- DIRECTIONS FOR THIS TASK -
Exactly the lines from the one that holds "FePtCu & P2_1/m" to the end of the data below: retype these and nothing else.

- GIVEN ENTRIES -
DFT results

Formula & Space group & Method & G-modulus [GPa] & Young's modulus E [GPa] & Lateral contraction ratio ν & Mass density [g/cm³] & K [GPa] & Elastic anisotropy index Aᵁ & observed \\
\hline
Ta2V3Ge & P6_3/mmc & r2SCAN meta-GGA & 70.4 & 189 & 0.34 & 10.9 & 196 & 0.16 & - \\
Y3InO & I4/mmm & r2SCAN meta-GGA & 32.5 & 84.8 & 0.31 & 5.65 & 72.5 & 2.6 & - \\
PrMnSi2 & Cmcm & r2SCAN meta-GGA & 66.9 & 158 & 0.18 & 5.54 & 82.8 & 0.21 & - \\
Ca2RhPd3Ga4 & P-4m2 & r2SCAN meta-GGA & 26.3 & 72.6 & 0.38 & 7.00 & 101 & 0.39 & - \\
In(NH3)(NH2)F2 & P2_1/c & r2SCAN+rVV10 & 17.0 & 45.1 & 0.33 & 3.52 & 41.3 & 0.80 & - \\
K2GeSe4 & P2_1/c & r2SCAN+rVV10 & 7.6 & 19.9 & 0.32 & 3.73 & 18.4 & 2.0 & K2GeSe4 (monoclinic): density = 3.65 g/cm³ (X-ray density) \\
La2ScVS6 & P2_1/c & r2SCAN meta-GGA & 34.7 & 91.1 & 0.31 & 4.30 & 81.0 & 0.59 & - \\
ZrPtPb & F-43m & r2SCAN meta-GGA & 58.6 & 153 & 0.31 & 12.1 & 134 & 0.06 & - \\
FePtCu & P2_1/m & r2SCAN meta-GGA & 56.4 & 154 & 0.36 & 13.2 & 187 & 1.0 & - \\
Na4Zr2Ge3O12 & R-3c & r2SCAN meta-GGA & 50.9 & 129 & 0.27 & 3.91 & 89.6 & 0.27 & - \\
Zr4Al3 & P6/mmm & r2SCAN meta-GGA & 86.5 & 207 & 0.19 & 5.36 & 112 & 0.05 & density = 5.3 g/cm³ (theoretical density) \\
Hf2Zn3Al & Pmm2 & r2SCAN meta-GGA & 88.1 & 214 & 0.21 & 9.62 & 123 & 0.16 & - \\
C8H9NO2S & P-1 & r2SCAN+rVV10 & 7.2 & 19.1 & 0.32 & 1.54 & 15.1 & 2.3 & - \\
Mg2Co & Fddd & r2SCAN meta-GGA & 34.9 & 89.4 & 0.28 & 3.49 & 67.5 & 0.54 & - \\
Hf2NiPt & P2_1/m & r2SCAN meta-GGA & 49.2 & 135 & 0.37 & 14.6 & 174 & 3.1 & - \\
LaYAuZn & F-43m & r2SCAN meta-GGA & 25.3 & 67.7 & 0.34 & 8.16 & 69.2 & 0.02 & - \\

- FINISHED EXERCISE -
FePtCu & P2_1/m & r2SCAN meta-GGA & 56.4 & 154 & 0.36 & 13.2 & 187 & 1.0 & - \\
Na4Zr2Ge3O12 & R-3c & r2SCAN meta-GGA & 50.9 & 129 & 0.27 & 3.91 & 89.6 & 0.27 & - \\
Zr4Al3 & P6/mmm & r2SCAN meta-GGA & 86.5 & 207 & 0.19 & 5.36 & 112 & 0.05 & density = 5.3 g/cm³ (theoretical density) \\
Hf2Zn3Al & Pmm2 & r2SCAN meta-GGA & 88.1 & 214 & 0.21 & 9.62 & 123 & 0.16 & - \\
C8H9NO2S & P-1 & r2SCAN+rVV10 & 7.2 & 19.1 & 0.32 & 1.54 & 15.1 & 2.3 & - \\
Mg2Co & Fddd & r2SCAN meta-GGA & 34.9 & 89.4 & 0.28 & 3.49 & 67.5 & 0.54 & - \\
Hf2NiPt & P2_1/m & r2SCAN meta-GGA & 49.2 & 135 & 0.37 & 14.6 & 174 & 3.1 & - \\
LaYAuZn & F-43m & r2SCAN meta-GGA & 25.3 & 67.7 & 0.34 & 8.16 & 69.2 & 0.02 & - \\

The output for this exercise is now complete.